* _Work instructions_: Copy word for word, please, the lines of the entries below running from the one containing "scandium oxide (Sc2O) (I41/amd)" to the one containing "theoretical band gap: 2.97 eV", both ends included.

::: Input material :::

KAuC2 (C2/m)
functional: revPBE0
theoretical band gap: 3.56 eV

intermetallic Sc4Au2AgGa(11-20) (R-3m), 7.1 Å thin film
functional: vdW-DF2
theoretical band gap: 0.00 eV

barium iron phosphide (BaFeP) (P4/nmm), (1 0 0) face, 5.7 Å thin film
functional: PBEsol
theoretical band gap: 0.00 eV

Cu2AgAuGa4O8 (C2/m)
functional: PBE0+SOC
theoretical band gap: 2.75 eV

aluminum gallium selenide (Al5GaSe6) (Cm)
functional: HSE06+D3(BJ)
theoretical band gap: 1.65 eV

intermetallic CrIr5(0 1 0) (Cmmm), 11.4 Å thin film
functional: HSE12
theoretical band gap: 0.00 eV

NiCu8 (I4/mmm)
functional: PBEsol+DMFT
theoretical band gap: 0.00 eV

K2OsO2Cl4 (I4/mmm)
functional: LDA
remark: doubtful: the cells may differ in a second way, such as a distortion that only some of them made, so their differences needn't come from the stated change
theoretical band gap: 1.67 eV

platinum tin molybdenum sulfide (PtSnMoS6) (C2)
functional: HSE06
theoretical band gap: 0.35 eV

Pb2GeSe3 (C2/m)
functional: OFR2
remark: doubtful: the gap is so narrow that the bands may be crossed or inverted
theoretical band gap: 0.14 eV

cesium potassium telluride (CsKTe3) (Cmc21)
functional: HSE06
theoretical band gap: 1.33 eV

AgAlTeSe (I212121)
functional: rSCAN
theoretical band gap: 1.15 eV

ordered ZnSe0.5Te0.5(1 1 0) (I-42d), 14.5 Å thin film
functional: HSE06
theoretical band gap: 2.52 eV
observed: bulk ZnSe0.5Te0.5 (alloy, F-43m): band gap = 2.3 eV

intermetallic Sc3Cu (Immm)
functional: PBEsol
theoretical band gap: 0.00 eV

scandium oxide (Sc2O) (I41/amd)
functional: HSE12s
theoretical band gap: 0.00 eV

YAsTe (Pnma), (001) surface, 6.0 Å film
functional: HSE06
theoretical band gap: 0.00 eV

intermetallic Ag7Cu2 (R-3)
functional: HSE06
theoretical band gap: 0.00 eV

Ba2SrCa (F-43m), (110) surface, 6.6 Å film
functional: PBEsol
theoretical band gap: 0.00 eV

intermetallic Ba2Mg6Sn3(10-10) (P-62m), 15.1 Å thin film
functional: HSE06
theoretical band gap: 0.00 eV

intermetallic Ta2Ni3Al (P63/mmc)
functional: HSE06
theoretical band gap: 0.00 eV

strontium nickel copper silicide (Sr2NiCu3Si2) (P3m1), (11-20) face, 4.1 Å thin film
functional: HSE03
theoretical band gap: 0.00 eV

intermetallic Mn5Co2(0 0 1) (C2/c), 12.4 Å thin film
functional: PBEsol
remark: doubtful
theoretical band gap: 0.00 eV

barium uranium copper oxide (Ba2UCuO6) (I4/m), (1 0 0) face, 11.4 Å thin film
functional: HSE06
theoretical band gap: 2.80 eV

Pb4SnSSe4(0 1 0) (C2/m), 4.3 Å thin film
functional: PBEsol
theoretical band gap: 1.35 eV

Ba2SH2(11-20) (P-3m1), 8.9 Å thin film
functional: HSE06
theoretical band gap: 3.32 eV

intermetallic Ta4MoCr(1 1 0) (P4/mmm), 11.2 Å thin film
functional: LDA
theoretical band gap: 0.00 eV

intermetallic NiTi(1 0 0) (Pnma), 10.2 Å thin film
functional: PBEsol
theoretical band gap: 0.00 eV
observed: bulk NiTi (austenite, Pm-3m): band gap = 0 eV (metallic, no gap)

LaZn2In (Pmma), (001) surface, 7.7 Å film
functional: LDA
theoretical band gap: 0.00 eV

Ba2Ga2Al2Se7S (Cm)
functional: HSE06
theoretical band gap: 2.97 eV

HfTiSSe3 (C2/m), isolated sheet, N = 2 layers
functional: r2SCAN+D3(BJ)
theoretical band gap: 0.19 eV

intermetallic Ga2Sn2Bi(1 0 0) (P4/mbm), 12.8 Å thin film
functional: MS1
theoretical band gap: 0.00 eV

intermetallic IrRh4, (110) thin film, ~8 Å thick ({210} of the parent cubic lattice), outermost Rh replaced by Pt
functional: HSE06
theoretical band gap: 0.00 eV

:::
::: Input material :::

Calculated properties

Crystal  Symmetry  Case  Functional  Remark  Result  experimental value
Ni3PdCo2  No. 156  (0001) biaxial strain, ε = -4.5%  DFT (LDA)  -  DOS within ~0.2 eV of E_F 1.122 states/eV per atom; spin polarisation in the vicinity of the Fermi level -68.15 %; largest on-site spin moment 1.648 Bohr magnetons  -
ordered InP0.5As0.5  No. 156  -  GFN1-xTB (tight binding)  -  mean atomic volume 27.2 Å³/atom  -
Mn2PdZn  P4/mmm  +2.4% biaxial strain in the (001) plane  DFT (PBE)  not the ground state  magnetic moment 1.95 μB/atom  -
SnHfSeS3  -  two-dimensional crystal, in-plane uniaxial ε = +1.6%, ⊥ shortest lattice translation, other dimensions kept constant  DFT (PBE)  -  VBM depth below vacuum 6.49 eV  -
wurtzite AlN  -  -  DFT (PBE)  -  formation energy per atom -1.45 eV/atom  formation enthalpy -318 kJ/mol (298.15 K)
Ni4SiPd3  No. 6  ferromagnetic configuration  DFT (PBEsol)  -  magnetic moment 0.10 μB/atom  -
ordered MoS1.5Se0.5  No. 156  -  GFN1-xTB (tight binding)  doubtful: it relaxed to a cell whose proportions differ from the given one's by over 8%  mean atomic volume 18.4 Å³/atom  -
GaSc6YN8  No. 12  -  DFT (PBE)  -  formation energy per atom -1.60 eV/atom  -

:::

* _Exercise response_:
scandium oxide (Sc2O) (I41/amd)
functional: HSE12s
theoretical band gap: 0.00 eV

YAsTe (Pnma), (001) surface, 6.0 Å film
functional: HSE06
theoretical band gap: 0.00 eV

intermetallic Ag7Cu2 (R-3)
functional: HSE06
theoretical band gap: 0.00 eV

Ba2SrCa (F-43m), (110) surface, 6.6 Å film
functional: PBEsol
theoretical band gap: 0.00 eV

intermetallic Ba2Mg6Sn3(10-10) (P-62m), 15.1 Å thin film
functional: HSE06
theoretical band gap: 0.00 eV

intermetallic Ta2Ni3Al (P63/mmc)
functional: HSE06
theoretical band gap: 0.00 eV

strontium nickel copper silicide (Sr2NiCu3Si2) (P3m1), (11-20) face, 4.1 Å thin film
functional: HSE03
theoretical band gap: 0.00 eV

intermetallic Mn5Co2(0 0 1) (C2/c), 12.4 Å thin film
functional: PBEsol
remark: doubtful
theoretical band gap: 0.00 eV

barium uranium copper oxide (Ba2UCuO6) (I4/m), (1 0 0) face, 11.4 Å thin film
functional: HSE06
theoretical band gap: 2.80 eV

Pb4SnSSe4(0 1 0) (C2/m), 4.3 Å thin film
functional: PBEsol
theoretical band gap: 1.35 eV

Ba2SH2(11-20) (P-3m1), 8.9 Å thin film
functional: HSE06
theoretical band gap: 3.32 eV

intermetallic Ta4MoCr(1 1 0) (P4/mmm), 11.2 Å thin film
functional: LDA
theoretical band gap: 0.00 eV

intermetallic NiTi(1 0 0) (Pnma), 10.2 Å thin film
functional: PBEsol
theoretical band gap: 0.00 eV
observed: bulk NiTi (austenite, Pm-3m): band gap = 0 eV (metallic, no gap)

LaZn2In (Pmma), (001) surface, 7.7 Å film
functional: LDA
theoretical band gap: 0.00 eV

Ba2Ga2Al2Se7S (Cm)
functional: HSE06
theoretical band gap: 2.97 eV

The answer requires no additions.